## TASK STATEMENT
Go through the material below and copy each line exactly.

## THE DATA
········

Simulation summary

| Compound | Symmetry | Case | Method | Defect formation enthalpy ΔHf [eV] |
|---|---|---|---|---|
| zirconium titanium silicide (ZrTiSi₂) | No. 11 | neutral Ti vacancy (V(Ti)), 32-atom host supercell, chemical potentials taken from the elemental phases | PET-MAD-S 1.6 (machine-learned potential) | 3.16 |
| TiTaAl6 | P4/mmm | neutral Al vacancy (next to 8 Al and 4 Ta), 32-atom cell, from the pure elements | PET-MAD-S 1.6 (machine-learned potential) | 2.19 |
| nickel phosphide (Ni₂P) | No. 157 | neutral Ni vacancy (V(Ni)) (11-fold site), P-rich case, periodic cell with 27 atoms | PET-OMAD-S (machine-learned potential) | -0.20 |
| alpha-INTi | No. 59 | neutral N vacancy (V(N)), 24-atom host supercell, chemical potentials taken from the elemental phases | PBE+D3(BJ) | 2.34 |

········

## WRITTEN SOLUTION
Simulation summary

| Compound | Symmetry | Case | Method | Defect formation enthalpy ΔHf [eV] |
|---|---|---|---|---|
| zirconium titanium silicide (ZrTiSi₂) | No. 11 | neutral Ti vacancy (V(Ti)), 32-atom host supercell, chemical potentials taken from the elemental phases | PET-MAD-S 1.6 (machine-learned potential) | 3.16 |
| TiTaAl6 | P4/mmm | neutral Al vacancy (next to 8 Al and 4 Ta), 32-atom cell, from the pure elements | PET-MAD-S 1.6 (machine-learned potential) | 2.19 |
| nickel phosphide (Ni₂P) | No. 157 | neutral Ni vacancy (V(Ni)) (11-fold site), P-rich case, periodic cell with 27 atoms | PET-OMAD-S (machine-learned potential) | -0.20 |
| alpha-INTi | No. 59 | neutral N vacancy (V(N)), 24-atom host supercell, chemical potentials taken from the elemental phases | PBE+D3(BJ) | 2.34 |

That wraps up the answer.